**Requirement:**
Only the lines of the data below from the one with "Fe -0.001 6.545 8.78" through the one with "O 7.004 12.09 10.534" are wanted. Repeat them exactly.

**Extracted information:**
Relaxed surfaces of Fe2Mo3O12 (Ia-3d)

Miller indices refer to the conventional cell with roughly a = 12.7 Å. A slab's termination, or an adsorbate's site, needn't be the most stable one. Unless it was free, the lattice is the bulk crystal's, which may come from another functional.

A (100) slab (16 Fe, 24 Mo and 96 O atoms), relaxed in r2SCAN with the first 92 atoms held:
136
Lattice="12.7199 0 0 0 12.7199 0 0 0 29.95" pbc="T T F"
O 8.997 1.325 11.27
O 5.035 2.655 11.252
O 7.685 3.705 11.252
O 3.723 5.035 11.27
O 10.083 7.685 11.27
O 1.325 9.015 11.252
O 11.395 10.065 11.252
O 2.637 11.395 11.27
Mo 1.59 0 11.795
Mo 7.95 0 11.795
Fe 3.18 3.18 11.795
Fe 9.54 3.18 11.795
Mo 4.77 6.36 11.795
Mo 11.13 6.36 11.795
Fe 3.18 9.54 11.795
Fe 9.54 9.54 11.795
O 2.637 1.325 12.32
O 11.395 2.655 12.338
O 1.325 3.705 12.338
O 10.083 5.035 12.32
O 3.723 7.685 12.32
O 7.685 9.015 12.338
O 5.035 10.065 12.338
O 8.997 11.395 12.32
O 6.903 0.525 13.12
O 5.817 5.835 13.12
O 12.177 6.885 13.12
O 0.543 12.195 13.12
Mo 0 3.18 13.385
Mo 6.36 9.54 13.385
O 9.015 2.637 13.65
O 3.705 3.723 13.65
O 10.065 8.997 13.65
O 2.655 10.083 13.65
O 0.525 1.855 14.432
O 12.195 4.505 14.432
O 5.835 8.215 14.432
O 6.885 10.865 14.432
O 10.865 0.543 14.45
O 1.855 5.817 14.45
O 8.215 6.903 14.45
O 4.505 12.177 14.45
Fe 0 0 14.975
Fe 6.36 0 14.975
Mo 9.54 1.59 14.975
Mo 3.18 4.77 14.975
Fe 0 6.36 14.975
Fe 6.36 6.36 14.975
Mo 9.54 7.95 14.975
Mo 3.18 11.13 14.975
O 8.215 0.543 15.5
O 5.835 1.855 15.518
O 6.885 4.505 15.518
O 4.505 5.817 15.5
O 10.865 6.903 15.5
O 0.525 8.215 15.518
O 12.195 10.865 15.518
O 1.855 12.177 15.5
O 10.065 2.637 16.3
O 2.655 3.723 16.3
O 9.015 8.997 16.3
O 3.705 10.083 16.3
Mo 6.36 3.18 16.565
Mo 0 9.54 16.565
O 12.177 0.525 16.83
O 0.543 5.835 16.83
O 6.903 6.885 16.83
O 5.817 12.195 16.83
O 3.723 1.325 17.63
O 7.685 2.655 17.612
O 5.035 3.705 17.612
O 8.997 5.035 17.63
O 2.637 7.685 17.63
O 11.395 9.015 17.612
O 1.325 10.065 17.612
O 10.083 11.395 17.63
Mo 4.77 0 18.155
Mo 11.13 0 18.155
Fe 3.18 3.18 18.155
Fe 9.54 3.18 18.155
Mo 1.59 6.36 18.155
Mo 7.95 6.36 18.155
Fe 3.18 9.54 18.155
Fe 9.54 9.54 18.155
O 10.083 1.325 18.68
O 1.325 2.655 18.698
O 11.395 3.705 18.698
O 2.637 5.035 18.68
O 8.997 7.685 18.68
O 5.035 9.015 18.698
O 7.685 10.065 18.698
O 3.723 11.395 18.68
O 9.342 3.801 7.129
O 2.982 8.919 7.129
O 11.249 5.754 7.936
O 4.89 6.966 7.936
Mo 9.681 4.893 8.358
Mo 3.321 7.827 8.358
O 8.218 6.014 8.526
O 1.858 6.706 8.526
Fe 6.359 6.175 8.78
Fe -0.001 6.545 8.78
O 5.865 4.422 9.008
O 12.225 8.298 9.008
O 6.917 1.82 9.268
O 0.557 10.9 9.268
O 9.933 3.977 9.844
O 3.573 8.743 9.844
Mo 6.39 3.126 10.186
Mo 0.03 9.594 10.186
O 0.644 0.63 10.534
O 12.259 5.861 10.503
O 5.899 6.859 10.503
O 7.004 12.09 10.534
O 5.899 0.499 19.447
O 7.004 5.73 19.416
O 0.644 6.99 19.416
O 12.259 12.221 19.447
Mo 0.03 3.234 19.764
Mo 6.39 9.486 19.764
O 3.573 2.383 20.106
O 9.933 10.337 20.106
O 0.557 4.54 20.682
O 6.917 8.18 20.682
O 12.225 1.938 20.942
O 5.865 10.782 20.942
Fe -0.001 0.185 21.17
Fe 6.359 12.535 21.17
O 1.858 0.346 21.424
O 8.218 12.374 21.424
Mo 3.321 1.467 21.592
Mo 9.681 11.253 21.592
O 4.89 0.606 22.014
O 11.249 12.114 22.014
O 2.982 2.559 22.821
O 9.342 10.161 22.821

A (100) slab with OH added as an adsorbate (16 Fe, 1 H, 24 Mo and 97 O atoms, net moment 1 μB), relaxed in r2SCAN with the first 72 atoms held:
138
Lattice="12.7199 0 0 0 12.7199 0 0 0 29.95" pbc="T T F"
O 9.342 3.801 5.879
O 2.982 8.919 5.879
O 11.249 5.754 6.686
O 4.89 6.966 6.686
Mo 9.681 4.893 7.108
Mo 3.321 7.827 7.108
O 8.218 6.014 7.276
O 1.858 6.706 7.276
Fe 6.359 6.175 7.53
Fe -0.001 6.545 7.53
O 5.865 4.422 7.758
O 12.225 8.298 7.758
O 6.917 1.82 8.018
O 0.557 10.9 8.018
O 9.933 3.977 8.594
O 3.573 8.743 8.594
Mo 6.39 3.126 8.936
Mo 0.03 9.594 8.936
O 0.644 0.63 9.284
O 12.259 5.861 9.253
O 5.899 6.859 9.253
O 7.004 12.09 9.284
O 8.997 1.325 10.02
O 5.035 2.655 10.002
O 7.685 3.705 10.002
O 3.723 5.035 10.02
O 10.083 7.685 10.02
O 1.325 9.015 10.002
O 11.395 10.065 10.002
O 2.637 11.395 10.02
Mo 1.59 0 10.545
Mo 7.95 0 10.545
Fe 3.18 3.18 10.545
Fe 9.54 3.18 10.545
Mo 4.77 6.36 10.545
Mo 11.13 6.36 10.545
Fe 3.18 9.54 10.545
Fe 9.54 9.54 10.545
O 2.637 1.325 11.07
O 11.395 2.655 11.088
O 1.325 3.705 11.088
O 10.083 5.035 11.07
O 3.723 7.685 11.07
O 7.685 9.015 11.088
O 5.035 10.065 11.088
O 8.997 11.395 11.07
O 6.903 0.525 11.87
O 5.817 5.835 11.87
O 12.177 6.885 11.87
O 0.543 12.195 11.87
Mo 0 3.18 12.135
Mo 6.36 9.54 12.135
O 9.015 2.637 12.4
O 3.705 3.723 12.4
O 10.065 8.997 12.4
O 2.655 10.083 12.4
O 10.865 0.543 13.2
O 0.525 1.855 13.182
O 12.195 4.505 13.182
O 1.855 5.817 13.2
O 8.215 6.903 13.2
O 5.835 8.215 13.182
O 6.885 10.865 13.182
O 4.505 12.177 13.2
Fe 0 0 13.725
Fe 6.36 0 13.725
Mo 9.54 1.59 13.725
Mo 3.18 4.77 13.725
Fe 0 6.36 13.725
Fe 6.36 6.36 13.725
Mo 9.54 7.95 13.725
Mo 3.18 11.13 13.725
O 0.526 8.254 14.056
O 4.489 5.836 14.235
O 10.863 6.884 14.216
O 8.222 0.56 14.304
O 5.833 1.817 14.324
O 6.804 4.467 14.279
O 12.204 10.886 14.272
O 1.873 12.156 14.316
O 3.876 10.02 14.934
O 10.178 2.684 14.975
O 2.618 3.777 15.07
O 9.046 8.944 15.086
Mo 0.033 9.491 15.215
Mo 6.32 3.163 15.369
O 12.089 0.519 15.553
O 0.604 6.069 15.608
O 6.903 6.815 15.577
O 5.584 12.273 15.671
O 1.411 9.906 16.245
O 9.116 4.992 16.295
O 11.463 8.911 16.258
O 3.445 1.388 16.402
O 7.693 2.699 16.415
O 4.97 3.619 16.392
O 2.937 7.719 16.519
O 10.12 11.291 16.453
Fe 9.576 3.19 16.698
Fe 3.347 9.536 16.671
Mo 4.428 0.029 16.909
Mo 8.019 6.286 16.889
Mo 11.068 12.697 16.88
Fe 2.983 3.267 16.996
Mo 1.699 6.481 16.975
Fe 9.666 9.364 17.034
O 9.987 1.294 17.32
O 3.327 11.428 17.289
O 1.073 2.8 17.471
O 2.618 5.047 17.539
O 9.059 7.626 17.499
O 7.861 10.055 17.578
O 4.989 9.4 17.665
O 10.991 3.695 17.861
O 7.105 5.617 18.139
O 0.78 7.134 18.228
O 12.21 12.255 18.195
O 5.324 0.454 18.407
Mo 6.487 9.673 18.627
Mo 12.54 3.24 18.667
O 3.507 2.713 18.847
O 10.518 9.758 18.787
O 6.829 8.265 19.475
O 0.366 4.558 19.55
Fe 0.264 0.105 19.819
O 12.324 1.836 19.825
O 2.108 0.378 19.915
O 6.269 11.02 19.864
O 9.496 12.209 19.857
Fe 6.025 0.061 20.11
Mo 10.538 10.775 20.245
Mo 3.251 1.748 20.306
H 8.636 12.602 20.284
O 7.438 0.515 20.792
O 12.169 11.447 20.768
O 4.806 1.074 21.009
O 2.525 2.716 21.47
O 9.878 9.912 21.52

A (100) slab with OH added as an adsorbate (16 Fe, 1 H, 24 Mo and 97 O atoms, net moment 1 μB), relaxed in r2SCAN with the first 72 atoms held:
138
Lattice="12.7199 0 0 0 12.7199 0 0 0 29.95" pbc="T T F"
O 9.342 3.801 5.879
O 2.982 8.919 5.879
O 11.249 5.754 6.686
O 4.89 6.966 6.686
Mo 9.681 4.893 7.108
Mo 3.321 7.827 7.108
O 8.218 6.014 7.276
O 1.858 6.706 7.276
Fe 6.359 6.175 7.53
Fe -0.001 6.545 7.53
O 5.865 4.422 7.758
O 12.225 8.298 7.758
O 6.917 1.82 8.018
O 0.557 10.9 8.018
O 9.933 3.977 8.594
O 3.573 8.743 8.594
Mo 6.39 3.126 8.936
Mo 0.03 9.594 8.936
O 0.644 0.63 9.284
O 12.259 5.861 9.253
O 5.899 6.859 9.253
O 7.004 12.09 9.284
O 8.997 1.325 10.02
O 5.035 2.655 10.002
O 7.685 3.705 10.002
O 3.723 5.035 10.02
O 10.083 7.685 10.02
O 1.325 9.015 10.002
O 11.395 10.065 10.002
O 2.637 11.395 10.02
Mo 1.59 0 10.545
Mo 7.95 0 10.545
Fe 3.18 3.18 10.545
Fe 9.54 3.18 10.545
Mo 4.77 6.36 10.545
Mo 11.13 6.36 10.545
Fe 3.18 9.54 10.545
Fe 9.54 9.54 10.545
O 2.637 1.325 11.07
O 11.395 2.655 11.088
O 1.325 3.705 11.088
O 10.083 5.035 11.07
O 3.723 7.685 11.07
O 7.685 9.015 11.088
O 5.035 10.065 11.088
O 8.997 11.395 11.07
O 6.903 0.525 11.87
O 5.817 5.835 11.87
O 12.177 6.885 11.87
O 0.543 12.195 11.87
Mo 0 3.18 12.135
Mo 6.36 9.54 12.135
O 9.015 2.637 12.4
O 3.705 3.723 12.4
O 10.065 8.997 12.4
O 2.655 10.083 12.4
O 10.865 0.543 13.2
O 0.525 1.855 13.182
O 12.195 4.505 13.182
O 1.855 5.817 13.2
O 8.215 6.903 13.2
O 5.835 8.215 13.182
O 6.885 10.865 13.182
O 4.505 12.177 13.2
Fe 0 0 13.725
Fe 6.36 0 13.725
Mo 9.54 1.59 13.725
Mo 3.18 4.77 13.725
Fe 0 6.36 13.725
Fe 6.36 6.36 13.725
Mo 9.54 7.95 13.725
Mo 3.18 11.13 13.725
O 5.694 1.837 14.127
O 8.225 0.535 14.237
O 6.837 4.445 14.169
O 10.864 6.885 14.218
O 0.513 8.298 14.164
O 4.499 5.82 14.261
O 12.194 10.973 14.341
O 1.862 12.172 14.292
O 10.045 2.695 15.034
O 2.615 3.719 15.007
O 3.839 10.057 14.99
O 9.045 8.981 15.061
Mo 6.252 3.127 15.194
Mo 0.058 9.578 15.292
O 0.562 5.986 15.582
O 6.935 6.699 15.562
O 5.75 12.251 15.58
O 11.699 0.418 15.932
O 7.567 2.427 16.126
O 3.522 1.3 16.259
O 4.971 3.617 16.325
O 11.479 9.001 16.307
O 1.437 10.029 16.314
O 2.707 7.75 16.622
O 9.837 11.23 16.692
Mo 4.62 0.058 16.838
Fe 9.334 3.035 16.785
Fe 3.349 9.535 16.761
Fe 3.085 3.204 16.888
O 1.104 2.72 17.019
Mo 1.611 6.373 16.995
Fe 9.597 9.201 17.045
Mo 7.837 6.338 17.063
O 9.336 7.29 17.108
O 8.354 4.615 17.2
Mo 10.726 12.613 17.27
O 3.628 11.421 17.42
O 9.582 1.256 17.469
O 11.031 3.62 17.519
O 2.628 4.962 17.453
O 4.833 9.038 17.831
O 7.845 9.467 17.814
O 5.587 0.817 18.113
O 12.235 11.456 18.067
Mo 12.504 2.844 18.172
O 0.624 6.791 18.297
O 6.817 6.822 18.338
O 12.056 1.098 18.716
O 3.338 2.562 18.762
O 10.463 9.319 18.836
Mo 6.331 9.405 18.801
O 6.092 11.112 19.333
O 9.957 12.067 19.335
Fe 0.278 12.318 19.339
O 0.349 3.689 19.509
Fe 6.156 0.175 19.835
O 1.771 0.374 19.93
H 8.544 0.417 20.049
Mo 10.693 10.604 20.03
Mo 3.095 1.642 20.255
O 6.444 8.583 20.262
O 7.72 0.836 20.35
O 12.459 11.17 20.569
O 4.61 0.816 20.743
O 9.861 10.193 21.429
O 2.631 2.668 21.497

A (100) slab with OH added as an adsorbate (16 Fe, 1 H, 24 Mo and 97 O atoms, net moment 1 μB), relaxed in r2SCAN with the first 72 atoms held:
138
Lattice="12.7199 0 0 0 12.7199 0 0 0 29.95" pbc="T T F"
O 9.342 3.801 5.879
O 2.982 8.919 5.879
O 11.249 5.754 6.686
O 4.89 6.966 6.686
Mo 9.681 4.893 7.108
Mo 3.321 7.827 7.108
O 8.218 6.014 7.276
O 1.858 6.706 7.276
Fe 6.359 6.175 7.53
Fe -0.001 6.545 7.53
O 5.865 4.422 7.758
O 12.225 8.298 7.758
O 6.917 1.82 8.018
O 0.557 10.9 8.018
O 9.933 3.977 8.594
O 3.573 8.743 8.594
Mo 6.39 3.126 8.936
Mo 0.03 9.594 8.936
O 0.644 0.63 9.284
O 12.259 5.861 9.253
O 5.899 6.859 9.253
O 7.004 12.09 9.284
O 8.997 1.325 10.02
O 5.035 2.655 10.002
O 7.685 3.705 10.002
O 3.723 5.035 10.02
O 10.083 7.685 10.02
O 1.325 9.015 10.002
O 11.395 10.065 10.002
O 2.637 11.395 10.02
Mo 1.59 0 10.545
Mo 7.95 0 10.545
Fe 3.18 3.18 10.545
Fe 9.54 3.18 10.545
Mo 4.77 6.36 10.545
Mo 11.13 6.36 10.545
Fe 3.18 9.54 10.545
Fe 9.54 9.54 10.545
O 2.637 1.325 11.07
O 11.395 2.655 11.088
O 1.325 3.705 11.088
O 10.083 5.035 11.07
O 3.723 7.685 11.07
O 7.685 9.015 11.088
O 5.035 10.065 11.088
O 8.997 11.395 11.07
O 6.903 0.525 11.87
O 5.817 5.835 11.87
O 12.177 6.885 11.87
O 0.543 12.195 11.87
Mo 0 3.18 12.135
Mo 6.36 9.54 12.135
O 9.015 2.637 12.4
O 3.705 3.723 12.4
O 10.065 8.997 12.4
O 2.655 10.083 12.4
O 10.865 0.543 13.2
O 0.525 1.855 13.182
O 12.195 4.505 13.182
O 1.855 5.817 13.2
O 8.215 6.903 13.2
O 5.835 8.215 13.182
O 6.885 10.865 13.182
O 4.505 12.177 13.2
Fe 0 0 13.725
Fe 6.36 0 13.725
Mo 9.54 1.59 13.725
Mo 3.18 4.77 13.725
Fe 0 6.36 13.725
Fe 6.36 6.36 13.725
Mo 9.54 7.95 13.725
Mo 3.18 11.13 13.725
O 4.497 5.828 14.235
O 10.849 6.884 14.232
O 8.228 0.564 14.302
O 6.811 4.48 14.295
O 0.43 8.228 14.316
O 1.87 12.153 14.307
O 5.867 1.829 14.384
O 12.224 10.887 14.387
O 10.181 2.684 14.977
O 3.826 10.026 14.966
O 2.663 3.735 15.053
O 9.018 8.98 15.056
Mo 6.353 3.186 15.406
Mo 12.691 9.532 15.42
O 12.084 0.548 15.546
O 0.526 5.852 15.578
O 6.941 6.819 15.586
O 5.732 12.168 15.551
O 2.767 7.624 16.228
O 9.199 5.068 16.318
O 3.599 1.284 16.372
O 7.75 2.756 16.434
O 5.001 3.609 16.449
O 1.378 9.958 16.444
O 9.965 11.404 16.36
O 11.345 9.115 16.463
Fe 3.236 9.424 16.649
Fe 9.631 3.244 16.692
Mo 1.67 6.354 16.872
Mo 8.079 6.352 16.9
Mo 4.674 12.702 16.853
Mo 11.05 12.705 16.862
Fe 3.047 3.187 16.974
Fe 9.345 9.577 16.99
O 1.115 2.732 17.327
O 7.394 9.941 17.346
O 10.052 1.339 17.398
O 3.702 11.331 17.378
O 2.671 4.978 17.485
O 9.038 7.767 17.505
O 4.659 8.835 17.746
O 11.091 3.747 17.793
O 7.185 5.647 18.144
O 0.794 7.069 18.126
O 12.17 12.187 18.145
O 5.758 0.519 18.184
Mo 6.172 9.41 18.537
Mo 12.623 3.179 18.552
O 3.406 2.467 18.84
O 9.615 10.464 18.861
O 6.815 8.154 19.446
O 0.524 4.439 19.472
O 12.35 1.769 19.686
O 5.765 10.758 19.696
Fe 6.123 12.552 19.899
O 1.757 0.317 19.977
Fe 12.639 12.711 19.971
O 7.951 12.512 20.232
Mo 3.128 1.496 20.292
Mo 9.444 11.454 20.317
H 1.213 10.92 20.512
O 0.266 11.099 20.6
O 10.913 12.517 20.561
O 4.669 0.633 20.76
O 2.687 2.519 21.547
O 9.277 10.427 21.635

A (100) slab (16 Fe, 24 Mo and 96 O atoms), relaxed in r2SCAN with the first 72 atoms held:
136
Lattice="12.7199 0 0 0 12.7199 0 0 0 29.95" pbc="T T F"
O 9.342 3.801 5.879
O 2.982 8.919 5.879
O 11.249 5.754 6.686
O 4.89 6.966 6.686
Mo 9.681 4.893 7.108
Mo 3.321 7.827 7.108
O 8.218 6.014 7.276
O 1.858 6.706 7.276
Fe 6.359 6.175 7.53
Fe -0.001 6.545 7.53
O 5.865 4.422 7.758
O 12.225 8.298 7.758
O 6.917 1.82 8.018
O 0.557 10.9 8.018
O 9.933 3.977 8.594
O 3.573 8.743 8.594
Mo 6.39 3.126 8.936
Mo 0.03 9.594 8.936
O 0.644 0.63 9.284
O 12.259 5.861 9.253
O 5.899 6.859 9.253
O 7.004 12.09 9.284
O 8.997 1.325 10.02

**Result:**
Fe -0.001 6.545 8.78
O 5.865 4.422 9.008
O 12.225 8.298 9.008
O 6.917 1.82 9.268
O 0.557 10.9 9.268
O 9.933 3.977 9.844
O 3.573 8.743 9.844
Mo 6.39 3.126 10.186
Mo 0.03 9.594 10.186
O 0.644 0.63 10.534
O 12.259 5.861 10.503
O 5.899 6.859 10.503
O 7.004 12.09 10.534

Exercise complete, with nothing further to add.